• [Activity]
In the records that follow, find the line with "With r2SCAN meta-GGA, we obtain for SrNi9P5"; from there, retype every line exactly through the line with "Calculations on Mn3InC", which also belongs to the answer.

(Records contained in a dataset)
————

Calculations on CrFe3 (Cmmm) with r2SCAN meta-GGA yield an interband contribution to ε2 at 0.5 eV of 60, an interband contribution to ε2 at 0.75 eV of 55, an interband contribution to ε2 at 1 eV of 48, an interband contribution to ε2 at 1.25 eV of 36, an interband contribution to ε2 at 1.5 eV of 31 and an interband contribution to ε2 at 2 eV of 27.

With r2SCAN meta-GGA, we obtain for ErNiC2 (Amm2) an interband contribution to ε2 at 3 eV of 8.3 and an interband contribution to ε2 at 5 eV of 5.5.

Calculations on RhCuSn4 (I41/amd) with r2SCAN meta-GGA yield an interband contribution to ε2 at 3 eV of 13 and an interband contribution to ε2 at 5 eV of 8.3.

With r2SCAN meta-GGA, we obtain for Ca3AgGa2 (Cmmm) an interband contribution to ε2 at 0.5 eV of 35, an interband contribution to ε2 at 0.75 eV of 28, an interband contribution to ε2 at 1 eV of 19, an interband contribution to ε2 at 1.25 eV of 14, an interband contribution to ε2 at 1.5 eV of 11 and an interband contribution to ε2 at 2 eV of 8.1.

With r2SCAN meta-GGA, we obtain for La4PtAl (P21/m) an interband contribution to ε2 at 0.5 eV of 79, an interband contribution to ε2 at 0.75 eV of 59, an interband contribution to ε2 at 1 eV of 42, an interband contribution to ε2 at 1.25 eV of 35, an interband contribution to ε2 at 1.5 eV of 32 and an interband contribution to ε2 at 2 eV of 22.

With r2SCAN meta-GGA, we obtain for W2NiRh (Pmm2) an interband contribution to ε2 at 0.5 eV of 66, an interband contribution to ε2 at 0.75 eV of 59, an interband contribution to ε2 at 1 eV of 51, an interband contribution to ε2 at 1.25 eV of 38, an interband contribution to ε2 at 1.5 eV of 29 and an interband contribution to ε2 at 2 eV of 25.

With r2SCAN+rVV10, we obtain for Cs2AgAuCl6 (Fm-3m) an interband contribution to ε2 at 0.5 eV of 17, an interband contribution to ε2 at 0.75 eV of 3.8, an interband contribution to ε2 at 1 eV of 1.1, an interband contribution to ε2 at 1.25 eV of 2.6, an interband contribution to ε2 at 1.5 eV of 2.0 and an interband contribution to ε2 at 2 eV of 1.4.

With r2SCAN+rVV10, we obtain for Ca2NiSi (R3m) an interband contribution to ε2 at 0.5 eV of 93, an interband contribution to ε2 at 0.75 eV of 24, an interband contribution to ε2 at 1 eV of 22, an interband contribution to ε2 at 1.25 eV of 9.2, an interband contribution to ε2 at 1.5 eV of 8.5 and an interband contribution to ε2 at 2 eV of 8.0.

Calculations on MnAu2 (I4/mmm) with r2SCAN meta-GGA yield an interband contribution to ε2 at 3 eV of 7.7 and an interband contribution to ε2 at 5 eV of 9.4.

With r2SCAN meta-GGA, we obtain for Mg2Pd4In3 (P-3m1) an interband contribution to ε2 at 0.5 eV of 38, an interband contribution to ε2 at 0.75 eV of 14, an interband contribution to ε2 at 1 eV of 7.0, an interband contribution to ε2 at 1.25 eV of 4.9, an interband contribution to ε2 at 1.5 eV of 3.0 and an interband contribution to ε2 at 2 eV of 5.0.

With r2SCAN meta-GGA, we obtain for ScMgPd2Al4 (Amm2) an interband contribution to ε2 at 3 eV of 12 and an interband contribution to ε2 at 5 eV of 6.8.

With r2SCAN meta-GGA, we obtain for ScTe (P63/mmc) an interband contribution to ε2 at 0.5 eV of 66, an interband contribution to ε2 at 0.75 eV of 55, an interband contribution to ε2 at 1 eV of 26, an interband contribution to ε2 at 1.25 eV of 14, an interband contribution to ε2 at 1.5 eV of 8.8 and an interband contribution to ε2 at 2 eV of 3.2.

With r2SCAN meta-GGA, we obtain for Pa3Hg (P4/mmm) an interband contribution to ε2 at 3 eV of 20 and an interband contribution to ε2 at 5 eV of 8.6.

With r2SCAN meta-GGA, we obtain for Mg2Ge (dimagnesium germanide) (Pnma) an interband contribution to ε2 at 0.5 eV of 3.5, an interband contribution to ε2 at 0.75 eV of 1.5, an interband contribution to ε2 at 1 eV of 3.5, an interband contribution to ε2 at 1.25 eV of 9.5, an interband contribution to ε2 at 1.5 eV of 16 and an interband contribution to ε2 at 2 eV of 30.

With r2SCAN meta-GGA, we obtain for MgNi7P2 (I4/mmm) an interband contribution to ε2 at 0.5 eV of 53, an interband contribution to ε2 at 0.75 eV of 38, an interband contribution to ε2 at 1 eV of 42, an interband contribution to ε2 at 1.25 eV of 37, an interband contribution to ε2 at 1.5 eV of 31 and an interband contribution to ε2 at 2 eV of 20.

With r2SCAN+rVV10, we obtain for Sb (elemental antimony) (Pm-3m) an interband contribution to ε2 at 0.5 eV of 47, an interband contribution to ε2 at 0.75 eV of 23, an interband contribution to ε2 at 1 eV of 35, an interband contribution to ε2 at 1.25 eV of 62, an interband contribution to ε2 at 1.5 eV of 23 and an interband contribution to ε2 at 2 eV of 7.4.

Calculations on Mg6HgPb2 (P-62m) with r2SCAN meta-GGA yield an interband contribution to ε2 at 3 eV of 17 and an interband contribution to ε2 at 5 eV of 2.5.

With r2SCAN meta-GGA, we obtain for SrNi9P5 (P63/mmc) an interband contribution to ε2 at 3 eV of 10 and an interband contribution to ε2 at 5 eV of 7.4.

With r2SCAN meta-GGA, we obtain for TiTaCu2Si4 (P4mm) an interband contribution to ε2 at 3 eV of 20 and an interband contribution to ε2 at 5 eV of 14.

Calculations on Zr3RhGa3 (Cmcm) with r2SCAN meta-GGA yield an interband contribution to ε2 at 0.5 eV of 69, an interband contribution to ε2 at 0.75 eV of 39, an interband contribution to ε2 at 1 eV of 34, an interband contribution to ε2 at 1.25 eV of 31, an interband contribution to ε2 at 1.5 eV of 26 and an interband contribution to ε2 at 2 eV of 14.

With r2SCAN meta-GGA, we obtain for SrLa3Ge8 (P-4m2) an interband contribution to ε2 at 3 eV of 14 and an interband contribution to ε2 at 5 eV of 8.7.

Calculations on Y2Ni2In (P4/mbm) with r2SCAN meta-GGA yield an interband contribution to ε2 at 0.5 eV of 72, an interband contribution to ε2 at 0.75 eV of 58, an interband contribution to ε2 at 1 eV of 31, an interband contribution to ε2 at 1.25 eV of 31, an interband contribution to ε2 at 1.5 eV of 22 and an interband contribution to ε2 at 2 eV of 18.

With r2SCAN meta-GGA, we obtain for Ti2RuB2 (P4/mbm) an interband contribution to ε2 at 0.5 eV of 44, an interband contribution to ε2 at 0.75 eV of 40, an interband contribution to ε2 at 1 eV of 34, an interband contribution to ε2 at 1.25 eV of 35, an interband contribution to ε2 at 1.5 eV of 28 and an interband contribution to ε2 at 2 eV of 23.

With r2SCAN+rVV10, we obtain for BaYbCdSbP (Cmc21) an interband contribution to ε2 at 3 eV of 12 and an interband contribution to ε2 at 5 eV of 8.5.

Calculations on Mn3InC (Pm-3m) with r2SCAN meta-GGA yield an interband contribution to ε2 at 0.5 eV of 29, an interband contribution to ε2 at 0.75 eV of 23, an interband contribution to ε2 at 1 eV of 24, an interband contribution to ε2 at 1.25 eV of 22, an interband contribution to ε2 at 1.5 eV of 22 and an interband contribution to ε2 at 2 eV of 18.

With r2SCAN meta-GGA, we obtain for ScNi3 (Pm-3m) an interband contribution to ε2 at 3 eV of 18 and an interband contribution to ε2 at 5 eV of 8.4.

Calculations on In3Sn (Fm-3m) with r2SCAN meta-GGA yield an interband contribution to ε2 at 0.5 eV of 41, an interband contribution to ε2 at 0.75 eV of 39, an interband contribution to ε2 at 1 eV of 40, an interband contribution to ε2 at 1.25 eV of 58, an interband contribution to ε2 at 1.5 eV of 47 and an interband contribution to ε2 at 2 eV of 19.

Calculations on Zr2ZnSb (P21/m) with r2SCAN meta-GGA yield an interband contribution to ε2 at 3 eV of 13 and an interband contribution to ε2 at 5 eV of 10.

Calculations on Mg2ZrZn6 (P6/mmm) with r2SCAN meta-GGA yield an interband contribution to ε2 at 0.5 eV of 89, an interband contribution to ε2 at 0.75 eV of 54, an interband contribution to ε2 at 1 eV of 46, an interband contribution to ε2 at 1.25 eV of 35, an interband contribution to ε2 at 1.5 eV of 27 and an interband contribution to ε2 at 2 eV of 18.

Calculations on TeSeF (P-1) with r2SCAN+rVV10 yield an interband contribution to ε2 at 0.5 eV of 25, an interband contribution to ε2 at 0.75 eV of 14, an interband contribution to ε2 at 1 eV of 10, an interband contribution to ε2 at 1.25 eV of 10, an interband contribution to ε2 at 1.5 eV of 7.0 and an interband contribution to ε2 at 2 eV of 7.2.

With r2SCAN meta-GGA, we obtain for ZrCoPtZn (F-43m) an interband contribution to ε2 at 3 eV of 16 and an interband contribution to ε2 at 5 eV of 10.

Calculations on Rh2InSi (P4/mmm) with r2SCAN meta-GGA yield an interband contribution to ε2 at 3 eV of 12 and an interband contribution to ε2 at 5 eV of 7.9.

————

• [Answer section]
With r2SCAN meta-GGA, we obtain for SrNi9P5 (P63/mmc) an interband contribution to ε2 at 3 eV of 10 and an interband contribution to ε2 at 5 eV of 7.4.

With r2SCAN meta-GGA, we obtain for TiTaCu2Si4 (P4mm) an interband contribution to ε2 at 3 eV of 20 and an interband contribution to ε2 at 5 eV of 14.

Calculations on Zr3RhGa3 (Cmcm) with r2SCAN meta-GGA yield an interband contribution to ε2 at 0.5 eV of 69, an interband contribution to ε2 at 0.75 eV of 39, an interband contribution to ε2 at 1 eV of 34, an interband contribution to ε2 at 1.25 eV of 31, an interband contribution to ε2 at 1.5 eV of 26 and an interband contribution to ε2 at 2 eV of 14.

With r2SCAN meta-GGA, we obtain for SrLa3Ge8 (P-4m2) an interband contribution to ε2 at 3 eV of 14 and an interband contribution to ε2 at 5 eV of 8.7.

Calculations on Y2Ni2In (P4/mbm) with r2SCAN meta-GGA yield an interband contribution to ε2 at 0.5 eV of 72, an interband contribution to ε2 at 0.75 eV of 58, an interband contribution to ε2 at 1 eV of 31, an interband contribution to ε2 at 1.25 eV of 31, an interband contribution to ε2 at 1.5 eV of 22 and an interband contribution to ε2 at 2 eV of 18.

With r2SCAN meta-GGA, we obtain for Ti2RuB2 (P4/mbm) an interband contribution to ε2 at 0.5 eV of 44, an interband contribution to ε2 at 0.75 eV of 40, an interband contribution to ε2 at 1 eV of 34, an interband contribution to ε2 at 1.25 eV of 35, an interband contribution to ε2 at 1.5 eV of 28 and an interband contribution to ε2 at 2 eV of 23.

With r2SCAN+rVV10, we obtain for BaYbCdSbP (Cmc21) an interband contribution to ε2 at 3 eV of 12 and an interband contribution to ε2 at 5 eV of 8.5.

Calculations on Mn3InC (Pm-3m) with r2SCAN meta-GGA yield an interband contribution to ε2 at 0.5 eV of 29, an interband contribution to ε2 at 0.75 eV of 23, an interband contribution to ε2 at 1 eV of 24, an interband contribution to ε2 at 1.25 eV of 22, an interband contribution to ε2 at 1.5 eV of 22 and an interband contribution to ε2 at 2 eV of 18.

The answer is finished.